TASK OBJECTIVE => From the listing below, copy each line that contains the word "tetragonal".

____ SUPPLIED MATERIAL

First-principles data

TiRu4Ge3(100) [I4/mmm, tetragonal], t_film = 10.6 Å | r2SCAN+SOC (remark: doubtful: it includes the strain energy of another functional's geometry) | surface energy per unit area: 1.6 J/m²
Ag3Al(100) [C2/m, monoclinic], t_film = 8.0 Å | r²SCAN (remark: doubtful: the cells may differ in a second way, such as a distortion that only some of them made, so their differences needn't come from the stated change) | surface energy per unit area: 1.1 J/m²
V6Ga2C(101) [I4/mmm, tetragonal], t_film = 17.6 Å | LDA (remark: doubtful: it includes the strain energy of another functional's geometry) | surface energy per unit area: 2.8 J/m²
LaPtGe2(001) [Cmcm, orthorhombic], t_film = 11.0 Å | r2SCAN+SOC (remark: doubtful: it includes the strain energy of another functional's geometry) | surface energy per unit area: 1.0 J/m²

________

RESULT OF THIS EXERCISE =>
TiRu4Ge3(100) [I4/mmm, tetragonal], t_film = 10.6 Å | r2SCAN+SOC (remark: doubtful: it includes the strain energy of another functional's geometry) | surface energy per unit area: 1.6 J/m²
V6Ga2C(101) [I4/mmm, tetragonal], t_film = 17.6 Å | LDA (remark: doubtful: it includes the strain energy of another functional's geometry) | surface energy per unit area: 2.8 J/m²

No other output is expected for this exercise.